#### Try it:
Each line of the listing where "other" appears should be reported.

#### Exercise data:

Simulation summary

Q: What does PET-MAD-S 1.6+D3(BJ) (machine-learned potential) give for WMo3Se8 [P-6m2] (+1.5% shear strain between [0001] and [11-20])?
A: The energy difference ΔE with respect to the unstrained lattice is 0.115 meV per atom and the shear stress is 0.160 GPa.

Task: estimate the r2SCAN result for In2Ga2AsSb3 [Cm] (+1.5% biaxial strain in the (001) plane, other dimensions held).
Answer: energy difference ΔE with respect to the unstrained lattice 4.932 meV per atom and mean in-plane stress (negative in compression) 1.678 GPa

Q: What does vdW-DF-cx give for W2MoO9 [Cmmm] (+2% biaxial strain in the (010) plane)?
A: The energy difference ΔE with respect to the unstrained lattice is 17.31 meV per atom and the mean in-plane stress (negative in compression) is 8.778 GPa.

Task: estimate the non-SCC DFTB (tight binding) result for beta-cristobalite silicon(IV) oxide [Fd-3m] (+1.2% uniaxial strain along [001]).
Answer: energy difference ΔE with respect to the unstrained lattice 0.634 meV per atom and longitudinal stress in uniaxial tension (+) or compression (−) 1.060 GPa

Q: What does PBE give for HfZr3O8 [C222] (+2.25% biaxial strain in the (001) plane, other dimensions held)?
A: The energy difference ΔE with respect to the unstrained lattice is 15.95 meV per atom and the mean in-plane stress (negative in compression) is 7.518 GPa.

Task: estimate the PET-OMat-S+D3(BJ) (machine-learned potential) result for KLaNBr [R3m] (-0.8% biaxial strain in the (11-20) plane).
Answer: energy difference ΔE with respect to the unstrained lattice 0.751 meV per atom and mean in-plane stress (negative in compression) -0.609 GPa

Q: What does RPBE give for 4H-carborundum [P63mc] (+2.4% biaxial strain in the (0001) plane, other dimensions held)?
A: The energy difference ΔE with respect to the unstrained lattice is 20.98 meV per atom and the mean in-plane stress (negative in compression) is 12.39 GPa.

Task: estimate the rigid-ion Morse (force field) result for cubic BaZrO3 [Pm-3m] (-2% biaxial strain in the (111) plane).
Answer: energy difference ΔE with respect to the unstrained lattice 11.79 meV per atom and mean in-plane stress (negative in compression) -6.524 GPa

Task: estimate the PBEsol result for EuBi3 [P4/mmm] (+1.5% biaxial strain in the (001) plane, other dimensions held) (remark: doubtful: the k-mesh, or the interpolation on it, may be too coarse).
Answer: energy difference ΔE with respect to the unstrained lattice 4.495 meV per atom and mean in-plane stress (negative in compression) 1.531 GPa

Task: estimate the r2SCAN result for PbSi4Ge5 [I-4m2] (+1% biaxial strain in the (001) plane).
Answer: energy difference ΔE with respect to the unstrained lattice 1.995 meV per atom and mean in-plane stress (negative in compression) 1.357 GPa

Q: What does MACE-MPA-0 (machine-learned potential) give for SnSi3Ge4 [P-43m] (+2% biaxial strain in the (001) plane, other dimensions held)?
A: The energy difference ΔE with respect to the unstrained lattice is 7.976 meV per atom and the mean in-plane stress (negative in compression) is 2.567 GPa.

Task: estimate the PBE result for monoclinic tungstic oxide [P21/c] (-1.6% uniaxial strain along [100]).
Answer: energy difference ΔE with respect to the unstrained lattice 0.461 meV per atom and longitudinal stress in uniaxial tension (+) or compression (−) -0.974 GPa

#### Answer box:
Task: estimate the r2SCAN result for In2Ga2AsSb3 [Cm] (+1.5% biaxial strain in the (001) plane, other dimensions held).
Q: What does PBE give for HfZr3O8 [C222] (+2.25% biaxial strain in the (001) plane, other dimensions held)?
Q: What does RPBE give for 4H-carborundum [P63mc] (+2.4% biaxial strain in the (0001) plane, other dimensions held)?
Task: estimate the PBEsol result for EuBi3 [P4/mmm] (+1.5% biaxial strain in the (001) plane, other dimensions held) (remark: doubtful: the k-mesh, or the interpolation on it, may be too coarse).
Q: What does MACE-MPA-0 (machine-learned potential) give for SnSi3Ge4 [P-43m] (+2% biaxial strain in the (001) plane, other dimensions held)?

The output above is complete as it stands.